**Prompt:** Please return the whole listing, character for character.

**Input for this task:**
Surrogate-model predictions

| crystal | method | remark | result |
|---|---|---|---|
| P42/mnm RuO2(101) on Pm-3m Cu3Au(111) | ML-predicted r2SCAN+rVV10 | - | work of separation (WoS) 1.83 J/m² |
| film of cubic LaRu2(111) on cubic Pd(110) | ML-predicted r2SCAN+rVV10 | - | work of separation (WoS) 3.98 J/m² |
| film of tetragonal HfSiS(001) on trigonal BaMg2As2(10-11) | ML-predicted r2SCAN+rVV10 | this method failed a lab check: work of separation | work of separation (WoS) 0.47 J/m² |
| film of cubic V3Sn(111) on W(111) (Pm-3n) | ML-predicted r2SCAN+rVV10 | - | work of separation (WoS) 6.27 J/m² |
| film of cubic ThRh3(110) on tetragonal LaSF(001) | ML-predicted r2SCAN+rVV10 | this method failed a lab check: work of separation | work of separation (WoS) 2.09 J/m² |
| R-3m B13C2(0001) on Pm-3m PrCd(110) | ML-predicted r2SCAN+rVV10 | - | work of separation (WoS) 3.01 J/m² |
| Fm-3m Ir(110) on Ccce AuSn4(110) | ML-predicted r2SCAN+rVV10 | - | work of separation (WoS) 3.49 J/m² |
| film of cubic TaC(100) on cubic TbMg(100) | ML-predicted r2SCAN+rVV10 | - | work of separation (WoS) 2.41 J/m² |
| P6/mmm TiB2(0001) on Cmc21 ZrGeTe4(010) | ML-predicted r2SCAN+rVV10 | this method failed a lab check: work of separation | work of separation (WoS) 2.87 J/m² |
| Pnma Cr3C2(001) on I-4 Zr3Te(110) | ML-predicted r2SCAN+rVV10 | - | work of separation (WoS) 4.29 J/m² |
| film of hexagonal Ti3Se4(10-10) on orthorhombic GdScO3(110) | ML-predicted r2SCAN+rVV10 | this method failed a lab check: work of separation | work of separation (WoS) 1.58 J/m² |
| film of orthorhombic CuTe(001) on cubic ZrW2(110) | ML-predicted r2SCAN+rVV10 | - | work of separation (WoS) 2.42 J/m² |
| Fm-3m Cu(111) on Pnma GeS(100) | ML-predicted r2SCAN+rVV10 | this method failed a lab check: work of separation | work of separation (WoS) 1.17 J/m² |
| film of cubic Mo3Si(110) on hexagonal NbN(10-11) | ML-predicted r2SCAN+rVV10 | - | work of separation (WoS) 4.84 J/m² |
| film of tetragonal WB(001) on orthorhombic Pd3S(111) | ML-predicted r2SCAN+rVV10 | - | work of separation (WoS) 3.67 J/m² |
| film of cubic HfPdSn(110) on orthorhombic MoO3(100) | ML-predicted r2SCAN+rVV10 | - | work of separation (WoS) 2.01 J/m² |
| La-ended La2SiO5(010)/Sr(001) interface | ML-predicted r2SCAN+rVV10 | this method failed a lab check: a work of adhesion's change between two substrates | interfacial cleavage energy 0.74 J/m² |
| film of cubic TiN(100) on hexagonal Ti2GaC(0001) | ML-predicted r2SCAN+rVV10 | - | work of separation (WoS) 3.07 J/m² |
| film of cubic Al(110) on monoclinic TiO(201) | ML-predicted r2SCAN+rVV10 | - | work of separation (WoS) 1.88 J/m² |
| C2/m Ni3Sn4(001) on R-3m LiRhO2(10-14) | ML-predicted r2SCAN+rVV10 | this method failed a lab check: work of separation | work of separation (WoS) 1.71 J/m² |
| I4/mmm TiAl3(101) on Cc Cu2SiS3(010) | ML-predicted r2SCAN+rVV10 | this method failed a lab check: work of separation | work of separation (WoS) 1.98 J/m² |
| film of hexagonal AlB2(0001) on hexagonal Sc5Ge3(10-10) | ML-predicted r2SCAN+rVV10 | - | work of separation (WoS) 3.77 J/m² |
| film of hexagonal MoN(10-10) on W(110) (Im-3m) | ML-predicted r2SCAN+rVV10 | - | work of separation (WoS) 4.88 J/m² |
| film of orthorhombic FeAl3Si2(001) on trigonal Ti3O(0001) | ML-predicted r2SCAN+rVV10 | - | work of separation (WoS) 3.9 J/m² |
| film of tetragonal NbPd3(101) on orthorhombic Sr2SnS4(100) | ML-predicted r2SCAN+rVV10 | this method failed a lab check: work of separation | work of separation (WoS) 1.6 J/m² |
| film of cubic TiW(100) [bcc (100)] on tetragonal CuAu(001) | ML-predicted r2SCAN+rVV10 | - | work of separation (WoS) 4.23 J/m² |
| film of hexagonal Ti5Si3(10-10) on hexagonal TiB2(10-12) | ML-predicted r2SCAN+rVV10 | - | work of separation (WoS) 4.31 J/m² |
| film of cubic V3Sb(110) on cubic Lu2O3(110) | ML-predicted r2SCAN+rVV10 | this method failed a lab check: work of separation | work of separation (WoS) 2.39 J/m² |
| film of tetragonal PdHg(101) on cubic LiCl(100) | ML-predicted r2SCAN+rVV10 | this method failed a lab check: work of separation | work of separation (WoS) 0.37 J/m² |
| film of cubic Ti3InN(100) on cubic BaO(100) | ML-predicted r2SCAN+rVV10 | this method failed a lab check: work of separation | work of separation (WoS) 1.49 J/m² |
| film of trigonal Ta2C(01-11) on cubic LaPd3(100) | ML-predicted r2SCAN+rVV10 | - | work of separation (WoS) 3.83 J/m² |
| film of cubic PrMg2(100) on cubic TbNiSb(100) | ML-predicted r2SCAN+rVV10 | this method failed a lab check: work of separation | work of separation (WoS) 2.36 J/m² |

**Response:**
Surrogate-model predictions

| crystal | method | remark | result |
|---|---|---|---|
| P42/mnm RuO2(101) on Pm-3m Cu3Au(111) | ML-predicted r2SCAN+rVV10 | - | work of separation (WoS) 1.83 J/m² |
| film of cubic LaRu2(111) on cubic Pd(110) | ML-predicted r2SCAN+rVV10 | - | work of separation (WoS) 3.98 J/m² |
| film of tetragonal HfSiS(001) on trigonal BaMg2As2(10-11) | ML-predicted r2SCAN+rVV10 | this method failed a lab check: work of separation | work of separation (WoS) 0.47 J/m² |
| film of cubic V3Sn(111) on W(111) (Pm-3n) | ML-predicted r2SCAN+rVV10 | - | work of separation (WoS) 6.27 J/m² |
| film of cubic ThRh3(110) on tetragonal LaSF(001) | ML-predicted r2SCAN+rVV10 | this method failed a lab check: work of separation | work of separation (WoS) 2.09 J/m² |
| R-3m B13C2(0001) on Pm-3m PrCd(110) | ML-predicted r2SCAN+rVV10 | - | work of separation (WoS) 3.01 J/m² |
| Fm-3m Ir(110) on Ccce AuSn4(110) | ML-predicted r2SCAN+rVV10 | - | work of separation (WoS) 3.49 J/m² |
| film of cubic TaC(100) on cubic TbMg(100) | ML-predicted r2SCAN+rVV10 | - | work of separation (WoS) 2.41 J/m² |
| P6/mmm TiB2(0001) on Cmc21 ZrGeTe4(010) | ML-predicted r2SCAN+rVV10 | this method failed a lab check: work of separation | work of separation (WoS) 2.87 J/m² |
| Pnma Cr3C2(001) on I-4 Zr3Te(110) | ML-predicted r2SCAN+rVV10 | - | work of separation (WoS) 4.29 J/m² |
| film of hexagonal Ti3Se4(10-10) on orthorhombic GdScO3(110) | ML-predicted r2SCAN+rVV10 | this method failed a lab check: work of separation | work of separation (WoS) 1.58 J/m² |
| film of orthorhombic CuTe(001) on cubic ZrW2(110) | ML-predicted r2SCAN+rVV10 | - | work of separation (WoS) 2.42 J/m² |
| Fm-3m Cu(111) on Pnma GeS(100) | ML-predicted r2SCAN+rVV10 | this method failed a lab check: work of separation | work of separation (WoS) 1.17 J/m² |
| film of cubic Mo3Si(110) on hexagonal NbN(10-11) | ML-predicted r2SCAN+rVV10 | - | work of separation (WoS) 4.84 J/m² |
| film of tetragonal WB(001) on orthorhombic Pd3S(111) | ML-predicted r2SCAN+rVV10 | - | work of separation (WoS) 3.67 J/m² |
| film of cubic HfPdSn(110) on orthorhombic MoO3(100) | ML-predicted r2SCAN+rVV10 | - | work of separation (WoS) 2.01 J/m² |
| La-ended La2SiO5(010)/Sr(001) interface | ML-predicted r2SCAN+rVV10 | this method failed a lab check: a work of adhesion's change between two substrates | interfacial cleavage energy 0.74 J/m² |
| film of cubic TiN(100) on hexagonal Ti2GaC(0001) | ML-predicted r2SCAN+rVV10 | - | work of separation (WoS) 3.07 J/m² |
| film of cubic Al(110) on monoclinic TiO(201) | ML-predicted r2SCAN+rVV10 | - | work of separation (WoS) 1.88 J/m² |
| C2/m Ni3Sn4(001) on R-3m LiRhO2(10-14) | ML-predicted r2SCAN+rVV10 | this method failed a lab check: work of separation | work of separation (WoS) 1.71 J/m² |
| I4/mmm TiAl3(101) on Cc Cu2SiS3(010) | ML-predicted r2SCAN+rVV10 | this method failed a lab check: work of separation | work of separation (WoS) 1.98 J/m² |
| film of hexagonal AlB2(0001) on hexagonal Sc5Ge3(10-10) | ML-predicted r2SCAN+rVV10 | - | work of separation (WoS) 3.77 J/m² |
| film of hexagonal MoN(10-10) on W(110) (Im-3m) | ML-predicted r2SCAN+rVV10 | - | work of separation (WoS) 4.88 J/m² |
| film of orthorhombic FeAl3Si2(001) on trigonal Ti3O(0001) | ML-predicted r2SCAN+rVV10 | - | work of separation (WoS) 3.9 J/m² |
| film of tetragonal NbPd3(101) on orthorhombic Sr2SnS4(100) | ML-predicted r2SCAN+rVV10 | this method failed a lab check: work of separation | work of separation (WoS) 1.6 J/m² |
| film of cubic TiW(100) [bcc (100)] on tetragonal CuAu(001) | ML-predicted r2SCAN+rVV10 | - | work of separation (WoS) 4.23 J/m² |
| film of hexagonal Ti5Si3(10-10) on hexagonal TiB2(10-12) | ML-predicted r2SCAN+rVV10 | - | work of separation (WoS) 4.31 J/m² |
| film of cubic V3Sb(110) on cubic Lu2O3(110) | ML-predicted r2SCAN+rVV10 | this method failed a lab check: work of separation | work of separation (WoS) 2.39 J/m² |
| film of tetragonal PdHg(101) on cubic LiCl(100) | ML-predicted r2SCAN+rVV10 | this method failed a lab check: work of separation | work of separation (WoS) 0.37 J/m² |
| film of cubic Ti3InN(100) on cubic BaO(100) | ML-predicted r2SCAN+rVV10 | this method failed a lab check: work of separation | work of separation (WoS) 1.49 J/m² |
| film of trigonal Ta2C(01-11) on cubic LaPd3(100) | ML-predicted r2SCAN+rVV10 | - | work of separation (WoS) 3.83 J/m² |
| film of cubic PrMg2(100) on cubic TbNiSb(100) | ML-predicted r2SCAN+rVV10 | this method failed a lab check: work of separation | work of separation (WoS) 2.36 J/m² |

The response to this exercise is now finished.